> Try it
In the entries below, find the line with "Ba2CuSb4Pd2Pt [C2/m] by" and the line with "Ca2Ni4Ge3P [P-1] by". Reproduce those two lines and every line between them exactly, and nothing more.

[Source data]

Ti0.63Zr0.37O2 glass by ML-r²SCAN+rVV10 (remark: a learned potential made the glass) → ΔE_form -3.44 eV per atom
Ba2CuSb4Pd2Pt [C2/m] by ML-r²SCAN → predicted Eg 0.00 eV
Sr2Be2O5 [Pbam], at 300 K by ML-r²SCAN+U → phonon thermal conductivity of the isotopically pure crystal 4.0 W/mK
FeGe7 [Fm-3m] by ML-r²SCAN → bare plasma frequency ωpl 2.98 eV
Ni5CuAl2 [I4/mmm], (001) surface by ML-BEEF-vdW, on RPBE's structures → BEEF-vdW-computed energy of adsorption for CO -1.71 eV
FeZnGa [C2/m], (010) surface by ML-r²SCAN → surface energy γ 1.30 J/m^2
Mn12ZnSn3 [P4/mmm] by ML-r²SCAN → bare plasma frequency ωpl 3.05 eV
Ca2Ni4Ge3P [P-1] by ML-r²SCAN → predicted Eg 0.00 eV
Im-3m W(110) on R-3m Ba3P2O8(0001) by ML-r²SCAN+rVV10 with HSE06 band edges (remark: this method failed a lab check) → φBn 4.15 eV
InBSe3 [P-31m], (0001) surface by ML-r²SCAN → E_vac − E_VBM 6.09 eV
SiMgOxNy glass (Si:Mg = 74:26, O:N = 86:14) by ML-r²SCAN (remark: a learned potential made the glass) → energy of formation per atom -2.61 eV per atom
Hf24FeGe15 [Imm2] by ML-r²SCAN → bare plasma frequency ωpl 2.10 eV
AgAsOS [P2_1], (001) surface, from the bulk band edges by ML-HSE → E_vac − E_VBM 5.95 eV
InSeS [C2], (101) surface by ML-r²SCAN+rVV10 → E_vac − E_VBM 5.86 eV
amorphous Ta52Hf33Zr15 oxynitride with 32% N by ML-r²SCAN with HSE06's shift (remark: a learned potential made the glass; this method failed a lab check) → predicted Tauc-plot optical bandgap 3.41 eV
SrGd2O4 [Fd-3m] by ML-r²SCAN → clamped-ion permittivity ε∞ computed with the r2SCAN functional 3.69
GaN channel with an a-ErLaO3 dielectric by ML-r²SCAN with hybrid band edges (remark: a learned potential made the glass; this method failed a lab check; 4f levels left out) → conduction band step from GaN to ErLaO3 1.57 eV
crystalline Nb3Zr on amorphous Al2O3 with 2 O/nm² between them by ML-r²SCAN (remark: a learned potential made the glass) → work of separation with slabs frozen at the interface geometry 2.70 J/m^2
cubic CaF2(110)/tetragonal CuGaSe2(110) interface, fit 3 by ML-r²SCAN+rVV10 with HSE06 band edges → valence band step from CuGaSe2 to CaF2 -5.25 eV
KV3O6(SeO3)2 [P63] by ML-r²SCAN → conduction-band effective mass 10.5 m0
P0.09Se0.45S0.46 glass by ML-r²SCAN+rVV10 (remark: a learned potential made the glass) → mass density ρm 3.03 g/cm³
In0.0625Al0.9375N/GaN heterojunction, coherently strained to (10−10)-oriented In0.125Ga0.875N by ML-HSE06 + SOC (remark: this method failed a lab check) → conduction band step from In0.0625Al0.9375N to GaN -0.83 eV
amorphous Zr69Y31 by ML-r²SCAN (remark: a learned potential made the glass) → ΔE_form 0.17 eV per atom
amorphous Si72B14Mg10Hf4 oxide by ML-r²SCAN (remark: a learned potential made the glass) → static dielectric constant 4.56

[/Source data]

> Solution to the problem
Ba2CuSb4Pd2Pt [C2/m] by ML-r²SCAN → predicted Eg 0.00 eV
Sr2Be2O5 [Pbam], at 300 K by ML-r²SCAN+U → phonon thermal conductivity of the isotopically pure crystal 4.0 W/mK
FeGe7 [Fm-3m] by ML-r²SCAN → bare plasma frequency ωpl 2.98 eV
Ni5CuAl2 [I4/mmm], (001) surface by ML-BEEF-vdW, on RPBE's structures → BEEF-vdW-computed energy of adsorption for CO -1.71 eV
FeZnGa [C2/m], (010) surface by ML-r²SCAN → surface energy γ 1.30 J/m^2
Mn12ZnSn3 [P4/mmm] by ML-r²SCAN → bare plasma frequency ωpl 3.05 eV
Ca2Ni4Ge3P [P-1] by ML-r²SCAN → predicted Eg 0.00 eV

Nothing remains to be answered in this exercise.